Aim of the exercise
Set down again exactly the lines of the listing below that fall between the line holding "energy 1.07 eV |" and the line holding "aluminum gallium oxide", inclusive.

Material for the task
※

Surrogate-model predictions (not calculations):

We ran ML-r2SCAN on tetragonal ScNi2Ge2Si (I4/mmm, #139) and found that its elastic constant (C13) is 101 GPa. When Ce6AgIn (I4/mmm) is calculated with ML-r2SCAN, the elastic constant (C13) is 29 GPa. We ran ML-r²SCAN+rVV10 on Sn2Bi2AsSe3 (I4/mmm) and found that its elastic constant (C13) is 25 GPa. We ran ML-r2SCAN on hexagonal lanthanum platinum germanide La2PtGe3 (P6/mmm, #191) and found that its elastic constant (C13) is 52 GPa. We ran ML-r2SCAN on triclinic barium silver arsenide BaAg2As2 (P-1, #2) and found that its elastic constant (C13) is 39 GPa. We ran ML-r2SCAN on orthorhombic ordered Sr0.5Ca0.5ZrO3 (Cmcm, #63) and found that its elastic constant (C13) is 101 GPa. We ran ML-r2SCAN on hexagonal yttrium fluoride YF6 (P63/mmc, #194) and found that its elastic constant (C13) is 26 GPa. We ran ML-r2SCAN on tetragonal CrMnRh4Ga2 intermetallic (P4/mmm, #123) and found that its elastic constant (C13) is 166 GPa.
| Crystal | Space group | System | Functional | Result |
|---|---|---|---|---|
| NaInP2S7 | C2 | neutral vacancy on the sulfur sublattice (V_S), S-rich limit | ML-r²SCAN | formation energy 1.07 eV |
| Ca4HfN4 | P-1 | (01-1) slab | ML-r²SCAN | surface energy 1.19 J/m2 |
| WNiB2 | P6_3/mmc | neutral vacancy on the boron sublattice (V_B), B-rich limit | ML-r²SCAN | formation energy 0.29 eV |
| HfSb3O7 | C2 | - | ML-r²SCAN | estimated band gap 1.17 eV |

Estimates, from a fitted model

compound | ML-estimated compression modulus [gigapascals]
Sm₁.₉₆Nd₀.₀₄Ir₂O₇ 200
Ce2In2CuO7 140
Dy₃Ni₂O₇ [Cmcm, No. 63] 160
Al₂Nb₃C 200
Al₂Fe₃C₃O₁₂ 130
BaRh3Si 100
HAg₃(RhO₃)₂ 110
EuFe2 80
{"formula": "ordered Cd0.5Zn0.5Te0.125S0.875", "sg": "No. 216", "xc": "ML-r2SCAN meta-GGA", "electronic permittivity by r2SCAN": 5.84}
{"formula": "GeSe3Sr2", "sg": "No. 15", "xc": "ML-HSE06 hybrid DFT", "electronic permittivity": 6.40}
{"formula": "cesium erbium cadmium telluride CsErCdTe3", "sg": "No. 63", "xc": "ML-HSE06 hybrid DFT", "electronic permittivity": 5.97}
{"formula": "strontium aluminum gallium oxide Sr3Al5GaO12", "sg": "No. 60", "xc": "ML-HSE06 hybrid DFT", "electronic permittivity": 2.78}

※

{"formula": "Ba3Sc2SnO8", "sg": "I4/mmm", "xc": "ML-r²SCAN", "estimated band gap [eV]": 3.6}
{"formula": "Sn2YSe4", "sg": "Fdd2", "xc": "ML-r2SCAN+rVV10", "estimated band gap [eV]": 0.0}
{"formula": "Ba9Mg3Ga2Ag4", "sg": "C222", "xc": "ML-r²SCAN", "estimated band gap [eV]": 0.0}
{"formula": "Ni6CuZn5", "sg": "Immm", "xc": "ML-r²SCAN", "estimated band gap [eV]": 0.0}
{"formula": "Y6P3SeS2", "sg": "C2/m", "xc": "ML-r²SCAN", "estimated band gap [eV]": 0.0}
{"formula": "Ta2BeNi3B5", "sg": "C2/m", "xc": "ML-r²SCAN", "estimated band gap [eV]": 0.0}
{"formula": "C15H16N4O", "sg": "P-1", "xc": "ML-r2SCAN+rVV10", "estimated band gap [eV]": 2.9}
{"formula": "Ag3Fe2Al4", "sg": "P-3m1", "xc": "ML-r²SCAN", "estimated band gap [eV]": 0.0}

※

Task result
| NaInP2S7 | C2 | neutral vacancy on the sulfur sublattice (V_S), S-rich limit | ML-r²SCAN | formation energy 1.07 eV |
| Ca4HfN4 | P-1 | (01-1) slab | ML-r²SCAN | surface energy 1.19 J/m2 |
| WNiB2 | P6_3/mmc | neutral vacancy on the boron sublattice (V_B), B-rich limit | ML-r²SCAN | formation energy 0.29 eV |
| HfSb3O7 | C2 | - | ML-r²SCAN | estimated band gap 1.17 eV |

Estimates, from a fitted model

compound | ML-estimated compression modulus [gigapascals]
Sm₁.₉₆Nd₀.₀₄Ir₂O₇ 200
Ce2In2CuO7 140
Dy₃Ni₂O₇ [Cmcm, No. 63] 160
Al₂Nb₃C 200
Al₂Fe₃C₃O₁₂ 130
BaRh3Si 100
HAg₃(RhO₃)₂ 110
EuFe2 80
{"formula": "ordered Cd0.5Zn0.5Te0.125S0.875", "sg": "No. 216", "xc": "ML-r2SCAN meta-GGA", "electronic permittivity by r2SCAN": 5.84}
{"formula": "GeSe3Sr2", "sg": "No. 15", "xc": "ML-HSE06 hybrid DFT", "electronic permittivity": 6.40}
{"formula": "cesium erbium cadmium telluride CsErCdTe3", "sg": "No. 63", "xc": "ML-HSE06 hybrid DFT", "electronic permittivity": 5.97}
{"formula": "strontium aluminum gallium oxide Sr3Al5GaO12", "sg": "No. 60", "xc": "ML-HSE06 hybrid DFT", "electronic permittivity": 2.78}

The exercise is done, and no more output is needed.